**Directions for this task**.
From the data, return each line holding the word "parameters".

**Records for this task**.

ZrSeTe, sheet; DFT (PBE); average nearest-neighbor distance: 2.783 angstrom; vertical height h between the lowest and highest atoms: 3.535 angstrom; lattice constant a: 3.807 angstrom; average nearest-neighbor distance at the 6-coordinate Zr site: 2.825 angstrom
manganese chloride (MnCl$_{2}$) in P$\bar{3}$m1, No. 164, using the TiCl$_{2}$ cell parameters; rVV10; average nearest-neighbor distance: 2.485 angstrom; average nearest-neighbor distance at the 6-coordinate Mn site: 2.485 angstrom
SnHfSe$_{4}$ in C2/m, No. 12, +3.6% biaxial strain in (100), no Poisson relaxation; PBE+D3(BJ); average nearest-neighbor distance: 2.701 angstrom; minimum first-shell distance around Sn: 2.734 angstrom; maximum first-shell Sn–neighbour separation r$_{max}$: 2.842 angstrom
SnSiGe$_{2}$ in P3m1, No. 156, uniaxial ε_[1$\bar{1}$00] = +3.6%, ε$_{⊥}$ = 0; DFT (PBE); average nearest-neighbor distance: 2.524 angstrom; minimum first-shell distance around Ge: 2.451 angstrom; maximum first-shell Ge–neighbour separation r$_{max}$: 2.698 angstrom
Ti$_{2}$CN in R$\bar{3}$m, No. 166, uniaxial ε_[1$\bar{1}$00] = +2.4%, ε$_{⊥}$ = 0; DFT (PBE); average nearest-neighbor distance: 2.152 angstrom; minimum first-shell distance around Ti: 2.150 angstrom; maximum first-shell Ti–neighbour separation r$_{max}$: 2.191 angstrom
InCuPI in I2$_{1}$2$_{1}$2$_{1}$, No. 24, +3% biaxial strain in (100), no Poisson relaxation; DFT (PBEsol); average nearest-neighbor distance: 2.463 angstrom; minimum first-shell distance around I: 2.838 angstrom; maximum first-shell I–neighbour separation r$_{max}$: 3.058 angstrom
TaTiN in Cmmm, No. 65, +3.6% shear, axes [100] and [001]; DFT (PBE); average nearest-neighbor distance: 2.077 angstrom; minimum first-shell distance around Ta: 2.092 angstrom; maximum first-shell Ta–neighbour separation r$_{max}$: 2.170 angstrom
NbIrS in Pmn2$_{1}$, No. 31, using the IrSbS cell parameters; DFT-LDA; average nearest-neighbor distance: 2.415 angstrom; average nearest-neighbor distance at the 4-coordinate Nb site: 2.481 angstrom
SbInSeTe2, sheet; DFT (PBE); average nearest-neighbor distance: 2.955 angstrom; vertical height h between the lowest and highest atoms: 6.846 angstrom; lattice constant a: 4.232 angstrom; average nearest-neighbor distance at the 6-coordinate In site: 2.954 angstrom
niobium diselenide (NbSe$_{2}$), sheet, biaxial strain ε$_{∥}$ = +0.75%; DFT-LDA; average nearest-neighbor distance: 2.580 angstrom; vertical height h between the lowest and highest atoms: 3.314 angstrom; minimum first-shell distance around Se: 2.580 angstrom; maximum first-shell Se–neighbour separation r$_{max}$: 2.580 angstrom
cubic cesium manganese fluoride in Pm-3m, on the lattice of CsCdF3; DFT (PBEsol); average nearest-neighbor distance: 2.413 angstrom; average nearest-neighbor distance at the 6-coordinate Mn site: 2.229 angstrom
Mg$_{2}$SSe in P3m1, No. 156, uniaxial ε_[0001] = +2%, ε$_{⊥}$ = 0; DFT (PBEsol); average nearest-neighbor distance: 2.495 angstrom; minimum first-shell distance around S: 2.469 angstrom; maximum first-shell S–neighbour separation r$_{max}$: 2.491 angstrom
Zr$_{3}$HfCN$_{3}$ in R3m, No. 160, +2.4% biaxial strain in (0001), no Poisson relaxation; DFT (PBE); average nearest-neighbor distance: 2.319 angstrom; minimum first-shell distance around N: 2.298 angstrom; maximum first-shell N–neighbour separation r$_{max}$: 2.412 angstrom
InGaAsSb in Pmm2, No. 25, +4.5% shear, axes [100] and [010]; DFT (PBE); average nearest-neighbor distance: 2.625 angstrom; minimum first-shell distance around Ga: 2.571 angstrom; maximum first-shell Ga–neighbour separation r$_{max}$: 2.677 angstrom
Zr2SnPtTe8, sheet; DFT-LDA; average nearest-neighbor distance: 2.752 angstrom; vertical height h between the lowest and highest atoms: 3.582 angstrom; lattice constant a: 7.701 angstrom; lattice constant b: 13.68 angstrom; average nearest-neighbor distance at the 3-coordinate Te site: 2.831 angstrom
SiGe in Pmma, No. 51, uniaxial ε_[001] = -2.4%, ε$_{⊥}$ = 0; DFT (PBEsol); average nearest-neighbor distance: 2.369 angstrom; minimum first-shell distance around Ge: 2.388 angstrom; maximum first-shell Ge–neighbour separation r$_{max}$: 2.423 angstrom
SnIn$_{3}$Ag$_{3}$Sb in Pm, No. 6, +2.4% biaxial strain in (010), no Poisson relaxation; DFT (r2SCAN); average nearest-neighbor distance: 2.875 angstrom; minimum first-shell distance around Sb: 2.889 angstrom; maximum first-shell Sb–neighbour separation r$_{max}$: 3.034 angstrom
SnO2 in P42/mnm, on the lattice of TiO2; DFT-LDA; average nearest-neighbor distance: 1.933 angstrom; average nearest-neighbor distance at the 6-coordinate Sn site: 1.943 angstrom
paraelectric lithium niobate, +1.5% biaxial strain in (0001), no Poisson relaxation; DFT (PBE); average nearest-neighbor distance: 2.014 angstrom; minimum first-shell distance around Li: 2.050 angstrom; maximum first-shell Li–neighbour separation r$_{max}$: 2.050 angstrom
RbMg2AsSe in I-4m2, -1.5% biaxial strain in the (001) plane, other dimensions held; DFT (PBEsol); average nearest-neighbor distance: 2.650 angstrom; minimum first-shell distance around Rb: 3.251 angstrom; maximum first-shell Rb–neighbour separation r$_{max}$: 3.251 angstrom
WNbTa$_{2}$C$_{4}$ in R3m, No. 160, +3% shear, axes [1$\bar{1}$00] and [11$\bar{2}$0]; DFT (PBEsol); average nearest-neighbor distance: 2.182 angstrom; minimum first-shell distance around C: 2.160 angstrom; maximum first-shell C–neighbour separation r$_{max}$: 2.255 angstrom
Ruddlesden–Popper TiLaKO$_{4}$, +2% biaxial strain in (001), no Poisson relaxation; DFT (PBEsol); average nearest-neighbor distance: 2.123 angstrom; minimum first-shell distance around K: 2.767 angstrom; maximum first-shell K–neighbour separation r$_{max}$: 2.893 angstrom
Sn$_{2}$Cu$_{3}$Ag$_{3}$ in Pm, No. 6, uniaxial ε_[001] = +1.6%, ε$_{⊥}$ = 0; DFT (PBEsol); average nearest-neighbor distance: 2.749 angstrom; minimum first-shell distance around Sn: 2.761 angstrom; maximum first-shell Sn–neighbour separation r$_{max}$: 3.074 angstrom
SrSbSe2Cl, sheet; DFT (PBEsol); average nearest-neighbor distance: 2.753 angstrom; vertical height h between the lowest and highest atoms: 10.99 angstrom; lattice constant a: 4.287 angstrom; average nearest-neighbor distance at the 4-coordinate Cl site: 2.878 angstrom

**Reply to the task**.
manganese chloride (MnCl$_{2}$) in P$\bar{3}$m1, No. 164, using the TiCl$_{2}$ cell parameters; rVV10; average nearest-neighbor distance: 2.485 angstrom; average nearest-neighbor distance at the 6-coordinate Mn site: 2.485 angstrom
NbIrS in Pmn2$_{1}$, No. 31, using the IrSbS cell parameters; DFT-LDA; average nearest-neighbor distance: 2.415 angstrom; average nearest-neighbor distance at the 4-coordinate Nb site: 2.481 angstrom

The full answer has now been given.